TASK => Repeat exactly the lines of the entries below from the one with "monolayer PbI2 on" through the one with "NiTe₂/1L-WSSe (S side", both ends included, and nothing else.

#### RECORDS FOR PROCESSING ####

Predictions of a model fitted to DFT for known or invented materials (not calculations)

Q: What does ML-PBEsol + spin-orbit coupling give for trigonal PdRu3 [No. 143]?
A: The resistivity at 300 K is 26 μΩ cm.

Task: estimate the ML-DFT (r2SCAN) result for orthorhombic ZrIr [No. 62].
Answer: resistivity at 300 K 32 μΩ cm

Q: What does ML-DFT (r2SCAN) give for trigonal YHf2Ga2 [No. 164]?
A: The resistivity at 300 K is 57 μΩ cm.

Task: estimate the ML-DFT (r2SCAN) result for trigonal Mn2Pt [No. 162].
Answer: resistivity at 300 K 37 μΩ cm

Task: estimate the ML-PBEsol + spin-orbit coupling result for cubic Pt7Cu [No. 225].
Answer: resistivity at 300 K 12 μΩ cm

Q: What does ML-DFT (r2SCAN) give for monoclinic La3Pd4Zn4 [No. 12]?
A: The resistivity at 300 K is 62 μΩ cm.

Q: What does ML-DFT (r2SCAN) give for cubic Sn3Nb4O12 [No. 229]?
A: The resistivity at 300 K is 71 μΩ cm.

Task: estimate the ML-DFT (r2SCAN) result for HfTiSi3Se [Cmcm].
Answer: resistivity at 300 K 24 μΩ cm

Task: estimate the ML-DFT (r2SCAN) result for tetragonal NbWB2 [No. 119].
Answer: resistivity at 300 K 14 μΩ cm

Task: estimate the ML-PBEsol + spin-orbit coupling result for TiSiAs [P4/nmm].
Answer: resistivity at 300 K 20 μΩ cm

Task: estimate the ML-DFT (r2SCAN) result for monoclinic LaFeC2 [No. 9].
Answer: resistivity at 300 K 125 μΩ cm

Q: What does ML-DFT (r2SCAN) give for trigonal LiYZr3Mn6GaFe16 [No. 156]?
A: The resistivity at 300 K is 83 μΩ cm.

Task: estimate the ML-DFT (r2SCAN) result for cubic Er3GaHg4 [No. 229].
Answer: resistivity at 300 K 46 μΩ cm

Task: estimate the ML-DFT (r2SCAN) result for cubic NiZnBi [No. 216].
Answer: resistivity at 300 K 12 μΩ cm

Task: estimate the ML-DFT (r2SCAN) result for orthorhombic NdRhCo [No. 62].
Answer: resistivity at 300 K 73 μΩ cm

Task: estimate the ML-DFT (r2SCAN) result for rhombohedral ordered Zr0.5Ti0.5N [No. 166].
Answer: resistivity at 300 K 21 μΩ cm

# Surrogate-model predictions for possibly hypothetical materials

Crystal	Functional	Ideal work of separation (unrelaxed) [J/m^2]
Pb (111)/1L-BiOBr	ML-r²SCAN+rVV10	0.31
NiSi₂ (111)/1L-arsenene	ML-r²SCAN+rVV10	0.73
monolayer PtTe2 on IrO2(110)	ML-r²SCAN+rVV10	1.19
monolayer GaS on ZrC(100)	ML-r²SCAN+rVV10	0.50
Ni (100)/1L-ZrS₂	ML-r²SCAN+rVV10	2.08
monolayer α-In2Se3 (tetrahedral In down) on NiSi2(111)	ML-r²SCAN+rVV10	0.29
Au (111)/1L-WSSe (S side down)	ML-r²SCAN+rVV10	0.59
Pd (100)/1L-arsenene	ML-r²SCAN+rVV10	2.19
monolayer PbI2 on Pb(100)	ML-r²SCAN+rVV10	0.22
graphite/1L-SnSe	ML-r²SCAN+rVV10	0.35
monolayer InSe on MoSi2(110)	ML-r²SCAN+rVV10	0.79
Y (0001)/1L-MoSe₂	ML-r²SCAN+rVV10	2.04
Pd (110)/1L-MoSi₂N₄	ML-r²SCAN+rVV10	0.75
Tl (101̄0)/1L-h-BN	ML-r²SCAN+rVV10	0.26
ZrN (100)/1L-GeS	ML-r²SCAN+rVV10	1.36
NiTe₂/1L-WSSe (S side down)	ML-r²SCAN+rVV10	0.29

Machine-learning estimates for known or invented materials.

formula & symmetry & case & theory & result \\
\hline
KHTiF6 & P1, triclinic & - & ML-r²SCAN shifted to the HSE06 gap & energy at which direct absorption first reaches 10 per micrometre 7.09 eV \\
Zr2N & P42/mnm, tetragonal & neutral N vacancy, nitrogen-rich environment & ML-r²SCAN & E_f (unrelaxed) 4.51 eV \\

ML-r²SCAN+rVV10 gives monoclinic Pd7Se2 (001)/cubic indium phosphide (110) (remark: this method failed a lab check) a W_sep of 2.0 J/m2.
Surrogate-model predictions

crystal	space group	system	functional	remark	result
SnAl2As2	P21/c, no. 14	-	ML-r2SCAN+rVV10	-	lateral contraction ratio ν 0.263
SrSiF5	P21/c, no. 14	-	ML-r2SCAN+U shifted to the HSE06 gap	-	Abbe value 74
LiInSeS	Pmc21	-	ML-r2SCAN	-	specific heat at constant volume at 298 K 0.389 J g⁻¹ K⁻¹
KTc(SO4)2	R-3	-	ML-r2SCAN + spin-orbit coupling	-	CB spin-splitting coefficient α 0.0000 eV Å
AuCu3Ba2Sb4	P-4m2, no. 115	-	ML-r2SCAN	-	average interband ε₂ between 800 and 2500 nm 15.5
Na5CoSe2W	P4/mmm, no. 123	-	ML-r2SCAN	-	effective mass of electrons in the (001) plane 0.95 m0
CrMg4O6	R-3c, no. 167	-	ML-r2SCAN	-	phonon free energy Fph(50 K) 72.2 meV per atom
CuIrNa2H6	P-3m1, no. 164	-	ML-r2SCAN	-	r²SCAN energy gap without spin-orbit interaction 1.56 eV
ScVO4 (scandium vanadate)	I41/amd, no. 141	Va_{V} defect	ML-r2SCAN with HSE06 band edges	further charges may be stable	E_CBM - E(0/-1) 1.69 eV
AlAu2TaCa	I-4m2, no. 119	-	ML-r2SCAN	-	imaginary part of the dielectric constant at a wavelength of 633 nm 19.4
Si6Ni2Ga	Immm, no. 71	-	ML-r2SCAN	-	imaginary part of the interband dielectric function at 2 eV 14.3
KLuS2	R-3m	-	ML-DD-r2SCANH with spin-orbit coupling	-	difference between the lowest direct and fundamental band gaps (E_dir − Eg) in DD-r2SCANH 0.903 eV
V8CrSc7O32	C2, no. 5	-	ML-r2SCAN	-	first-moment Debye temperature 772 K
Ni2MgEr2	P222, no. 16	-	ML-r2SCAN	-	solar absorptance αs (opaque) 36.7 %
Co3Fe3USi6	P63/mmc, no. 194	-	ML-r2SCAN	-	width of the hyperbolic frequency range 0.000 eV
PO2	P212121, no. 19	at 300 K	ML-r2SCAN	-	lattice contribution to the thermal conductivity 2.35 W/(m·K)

####
#### RECORDS FOR PROCESSING ####

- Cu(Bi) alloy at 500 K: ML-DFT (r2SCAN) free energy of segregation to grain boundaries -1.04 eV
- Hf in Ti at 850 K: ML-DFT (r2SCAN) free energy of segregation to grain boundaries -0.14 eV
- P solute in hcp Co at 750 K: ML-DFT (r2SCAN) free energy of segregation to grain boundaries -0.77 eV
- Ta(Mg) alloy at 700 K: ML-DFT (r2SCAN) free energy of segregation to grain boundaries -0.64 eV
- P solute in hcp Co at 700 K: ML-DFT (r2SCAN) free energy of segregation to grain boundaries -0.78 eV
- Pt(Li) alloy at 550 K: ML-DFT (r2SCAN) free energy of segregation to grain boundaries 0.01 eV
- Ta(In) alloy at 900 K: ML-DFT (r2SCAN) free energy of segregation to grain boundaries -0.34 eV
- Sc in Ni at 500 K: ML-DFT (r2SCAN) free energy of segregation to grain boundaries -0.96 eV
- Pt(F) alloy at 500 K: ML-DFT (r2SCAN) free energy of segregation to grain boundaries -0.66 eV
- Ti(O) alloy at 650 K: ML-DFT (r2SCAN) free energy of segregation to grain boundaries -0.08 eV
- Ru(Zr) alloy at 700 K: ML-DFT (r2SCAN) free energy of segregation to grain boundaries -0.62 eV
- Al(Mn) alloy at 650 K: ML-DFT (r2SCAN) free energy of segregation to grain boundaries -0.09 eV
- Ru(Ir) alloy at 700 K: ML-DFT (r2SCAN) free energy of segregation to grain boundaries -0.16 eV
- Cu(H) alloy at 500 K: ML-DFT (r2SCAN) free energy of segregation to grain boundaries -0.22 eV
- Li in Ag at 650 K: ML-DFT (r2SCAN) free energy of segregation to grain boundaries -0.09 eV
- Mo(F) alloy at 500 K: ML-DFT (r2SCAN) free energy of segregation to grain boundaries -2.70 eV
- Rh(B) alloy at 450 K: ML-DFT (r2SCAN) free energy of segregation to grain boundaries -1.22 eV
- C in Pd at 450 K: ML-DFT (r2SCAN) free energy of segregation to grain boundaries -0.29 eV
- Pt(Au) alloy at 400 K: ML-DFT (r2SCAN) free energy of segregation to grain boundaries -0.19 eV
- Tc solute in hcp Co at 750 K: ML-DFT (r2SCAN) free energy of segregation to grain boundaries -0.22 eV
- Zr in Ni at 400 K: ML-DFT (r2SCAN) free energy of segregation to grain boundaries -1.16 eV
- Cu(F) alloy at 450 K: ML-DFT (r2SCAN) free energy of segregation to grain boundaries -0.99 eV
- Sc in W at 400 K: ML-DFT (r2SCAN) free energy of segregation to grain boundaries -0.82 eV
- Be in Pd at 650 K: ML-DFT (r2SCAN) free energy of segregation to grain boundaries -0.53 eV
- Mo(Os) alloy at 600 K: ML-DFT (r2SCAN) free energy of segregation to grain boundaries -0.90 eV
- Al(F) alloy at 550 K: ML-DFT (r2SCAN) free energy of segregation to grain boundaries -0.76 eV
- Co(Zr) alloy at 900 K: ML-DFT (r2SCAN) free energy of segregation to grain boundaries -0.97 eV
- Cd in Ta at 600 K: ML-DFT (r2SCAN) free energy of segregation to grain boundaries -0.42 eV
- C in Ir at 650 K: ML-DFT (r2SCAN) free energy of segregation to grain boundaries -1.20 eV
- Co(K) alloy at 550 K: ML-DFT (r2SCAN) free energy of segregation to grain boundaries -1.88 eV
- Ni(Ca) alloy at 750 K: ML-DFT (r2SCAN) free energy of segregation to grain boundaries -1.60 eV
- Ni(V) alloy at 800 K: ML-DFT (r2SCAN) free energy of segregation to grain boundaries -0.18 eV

####

RESULT FOR THIS EXERCISE =>
monolayer PbI2 on Pb(100)	ML-r²SCAN+rVV10	0.22
graphite/1L-SnSe	ML-r²SCAN+rVV10	0.35
monolayer InSe on MoSi2(110)	ML-r²SCAN+rVV10	0.79
Y (0001)/1L-MoSe₂	ML-r²SCAN+rVV10	2.04
Pd (110)/1L-MoSi₂N₄	ML-r²SCAN+rVV10	0.75
Tl (101̄0)/1L-h-BN	ML-r²SCAN+rVV10	0.26
ZrN (100)/1L-GeS	ML-r²SCAN+rVV10	1.36
NiTe₂/1L-WSSe (S side down)	ML-r²SCAN+rVV10	0.29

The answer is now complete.